• _What this task involves_:
Each entry must be output once more without any change.

• _Exercise inputs_:
%%
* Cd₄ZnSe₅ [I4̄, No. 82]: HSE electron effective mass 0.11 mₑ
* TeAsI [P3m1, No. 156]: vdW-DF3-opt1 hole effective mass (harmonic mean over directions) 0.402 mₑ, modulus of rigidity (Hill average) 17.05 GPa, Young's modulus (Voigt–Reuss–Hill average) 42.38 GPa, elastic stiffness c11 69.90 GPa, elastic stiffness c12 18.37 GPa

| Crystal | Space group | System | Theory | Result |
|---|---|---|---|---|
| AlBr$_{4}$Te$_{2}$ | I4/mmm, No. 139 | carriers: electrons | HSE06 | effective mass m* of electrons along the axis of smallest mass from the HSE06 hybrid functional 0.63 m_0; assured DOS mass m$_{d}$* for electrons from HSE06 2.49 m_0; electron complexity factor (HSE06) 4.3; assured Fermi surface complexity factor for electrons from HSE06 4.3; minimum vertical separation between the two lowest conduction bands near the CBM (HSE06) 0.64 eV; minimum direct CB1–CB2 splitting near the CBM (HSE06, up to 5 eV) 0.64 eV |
%%
• _Response to this task_:
* Cd₄ZnSe₅ [I4̄, No. 82]: HSE electron effective mass 0.11 mₑ
* TeAsI [P3m1, No. 156]: vdW-DF3-opt1 hole effective mass (harmonic mean over directions) 0.402 mₑ, modulus of rigidity (Hill average) 17.05 GPa, Young's modulus (Voigt–Reuss–Hill average) 42.38 GPa, elastic stiffness c11 69.90 GPa, elastic stiffness c12 18.37 GPa

| Crystal | Space group | System | Theory | Result |
|---|---|---|---|---|
| AlBr$_{4}$Te$_{2}$ | I4/mmm, No. 139 | carriers: electrons | HSE06 | effective mass m* of electrons along the axis of smallest mass from the HSE06 hybrid functional 0.63 m_0; assured DOS mass m$_{d}$* for electrons from HSE06 2.49 m_0; electron complexity factor (HSE06) 4.3; assured Fermi surface complexity factor for electrons from HSE06 4.3; minimum vertical separation between the two lowest conduction bands near the CBM (HSE06) 0.64 eV; minimum direct CB1–CB2 splitting near the CBM (HSE06, up to 5 eV) 0.64 eV |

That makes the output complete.